## Work order
For this exercise, print only the lines from the one containing "At the MACE-MPA-0" through the end of the material below, exactly as given.

---- Records supplied

First-principles data

At the DFT-PBEsol level, La2Fe2P2N (C2/m) shows a Debye temperature derived from elastic moduli of 428.8 K.
According to DFT-r2SCAN, LaInZnSe$_{3}$ (P2$_{1}$/m) has a Debye temperature derived from elastic moduli of 181.6 K.
According to DFT-HSE06, Ga$_{4}$Si$_{2}$SeS (I$\bar{4}$) has a Debye temperature derived from elastic moduli of 360.4 K.
According to PET-OMat-S (machine-learned potential), Nb$_{8}$Cu$_{3}$NiAl$_{12}$ (R$\bar{3}$m) has a Debye temperature derived from elastic moduli of 550.6 K.
At the PET-OMat-S (machine-learned potential) level, AgCdGaSe$_{3}$ (Cc) shows a Debye temperature derived from elastic moduli of 190.5 K.
According to DFT-HSE06, NaLi$_{2}$Rh$_{3}$S$_{6}$ (R$\bar{3}$) has a Debye temperature derived from elastic moduli of 387.5 K.
At the DFT-PBEsol level, InGa3N2Sb2 (Cm) shows a Debye temperature derived from elastic moduli of 283.0 K.
According to PET-OMAD-S (machine-learned potential), CsKS$_{2}$ (P$\bar{6}$2m) has a Debye temperature derived from elastic moduli of 183.7 K.
At the MACE-MPA-0 (machine-learned potential) level, Mn$_{4}$Co$_{3}$Ni (Fmm2) shows a Debye temperature derived from elastic moduli of 478.7 K.
At the DFT-PBEsol level, In$_{6}$PSb$_{5}$ (C2) shows a Debye temperature derived from elastic moduli of 204.4 K.
According to PET-OMAD-S (machine-learned potential), Ca2Cd2P3 (C2/m) has a Debye temperature derived from elastic moduli of 334.8 K.
At the DFT-PBEsol level, ZrTiPt2Si2 (Pmc21) shows a Debye temperature derived from elastic moduli of 423.7 K.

--------

## Response
At the MACE-MPA-0 (machine-learned potential) level, Mn$_{4}$Co$_{3}$Ni (Fmm2) shows a Debye temperature derived from elastic moduli of 478.7 K.
At the DFT-PBEsol level, In$_{6}$PSb$_{5}$ (C2) shows a Debye temperature derived from elastic moduli of 204.4 K.
According to PET-OMAD-S (machine-learned potential), Ca2Cd2P3 (C2/m) has a Debye temperature derived from elastic moduli of 334.8 K.
At the DFT-PBEsol level, ZrTiPt2Si2 (Pmc21) shows a Debye temperature derived from elastic moduli of 423.7 K.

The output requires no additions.